## Task description
With both ends included, repeat exactly the lines of the entries below from the one containing "We ran DFT (r2SCAN) on MnCoGe2" down to the one containing "We ran r²SCAN+U on LuCu6Ta7O22", and no others.

(Stored data entries)
====================
First-principles data

When Hf3Se4 in P63/mmc is calculated with r²SCAN+rVV10, the ratio of the two largest principal plasma energies (smaller/larger) is 1, the solar absorptivity of a planar surface is 59 %, the daylight transmittance at a film thickness of 10 nm is 45 %, the plasmonic figure of merit −ε′/ε″ at 633 nm is 0.00, the reflectivity R(λ = 633 nm) is 30 % and the reflectance contrast between polarisations at 633 nm is 1 points.
We ran r²SCAN+U on a (20-25) slab of 9R-barium manganese trioxide and found that its E_surf is 1.04 J m⁻².
We ran DFT (r2SCAN) on MnCoGe2 in P21 and found that its magnetic moment is 0.00 μB/atom.
We ran r²SCAN+U on BaMo2O4 in Pnma and found that its G-modulus is 68 GPa and its modulus of elasticity in tension is 179 GPa.
We ran HSE06+D3 on BaSnSeS2 in Pnma and found that its calculated E_gap is 1.05 eV.
We ran r²SCAN+U on LuCu6Ta7O22 in P-1 and found that its calculated E_gap is 2.20 eV.
When BiSn4PTe4 in I4 (temperature: 300) is calculated with PET-OMat, anharmonic (SCPH), on a structure that the potential relaxed and DFT didn't, the MLIP-based SCPH lowest static phonon frequency of the superlattice at 300 K is 20 cm-1, the static frequency of the softest cell-doubling mode at 300 K (SCPH, machine-learned potential) is 25 cm-1, the anharmonicity score σ^A with quantum zero-point fluctuations at 300 K from SCPH using an MLIP is 0.35, the SCPH phonon free energy at 300 K using a machine learning interatomic potential is -77.9 meV atom⁻¹, the dynamical stabilization temperature (SCPH, machine-learned potential) is 0.0 K and the anharmonicity measure σ^A at 300 K without zero-point motion (SCPH, machine-learned potential) is 0.34.
When a (001) slab of MoTe3O9 in P21 is calculated with r²SCAN+rVV10, the ionization potential is 6.42 eV.
We ran Boltzmann equation in PET-MAD, on a structure that the potential relaxed and DFT didn't on BaLa2Si2O8 in P3 (temperature: 300) and found that its average lattice thermal conductivity at 300 K from the Boltzmann transport equation with a machine-learned potential is 0.66 W m⁻¹ K⁻¹, its lattice thermal conductivity along the most conductive direction at 300 K from the Boltzmann transport equation with a machine-learned potential is 0.86 W m⁻¹ K⁻¹, its phonon thermal conductivity κ_ph in the direction where it is lowest, from the Boltzmann equation with an ML potential at 300 K is 0.56 W m⁻¹ K⁻¹, its ratio of κ_L along the most conductive direction to that along the least conductive at 300 K (Boltzmann transport, ML interatomic potential) is 1.54, its average lattice thermal conductivity without isotope scattering at 300 K from the Boltzmann transport equation with a machine-learned interatomic potential is 0.66 W m⁻¹ K⁻¹ and its average fractional linewidth Γ/ω at T = 300 K from the phonon BTE with an ML potential is 7.23 %.
Measurements on TeO2 (amorphous) find an optical gap of 3.79 eV (bulk glass). When tellurium(IV) oxide in Fdd2 is calculated with hybrid DFT (HSE06), the calculated E_gap is 4.66 eV.
We ran DFT (r2SCAN) on MnCrNbO6 in P42nm and found that its G-modulus is 115 GPa and its modulus of elasticity in tension is 297 GPa.
When nickel gallium oxide in Imma is calculated with r²SCAN+U, the G-modulus is 94 GPa and the modulus of elasticity in tension is 245 GPa.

Calculated properties

Na3GdC3O9 (space group Ama2) by r²SCAN -> shortest C–O bond length 1.28 angstrom, shortest Na–O bond length 2.27 angstrom, shortest Gd–O bond length 2.39 angstrom
Cu2Ba2TeSeF2 (space group P4mm) by r²SCAN -> shortest Cu–Se bond length 2.56 angstrom, shortest Ba–F bond length 2.63 angstrom, shortest Cu–Te bond length 2.65 angstrom
Y5Bi (space group Cmmm) by r²SCAN -> nearest-neighbour spacing d(Y–Y) 3.41 angstrom, shortest Y–Bi bond length 3.47 angstrom
CuCeSb2 (space group P4/nmm) by r²SCAN -> shortest Cu–Sb bond length 2.66 angstrom, nearest-neighbour spacing d(Sb–Sb) 3.08 angstrom, shortest Ce–Sb bond length 3.25 angstrom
====================
## Answer box
We ran DFT (r2SCAN) on MnCoGe2 in P21 and found that its magnetic moment is 0.00 μB/atom.
We ran r²SCAN+U on BaMo2O4 in Pnma and found that its G-modulus is 68 GPa and its modulus of elasticity in tension is 179 GPa.
We ran HSE06+D3 on BaSnSeS2 in Pnma and found that its calculated E_gap is 1.05 eV.
We ran r²SCAN+U on LuCu6Ta7O22 in P-1 and found that its calculated E_gap is 2.20 eV.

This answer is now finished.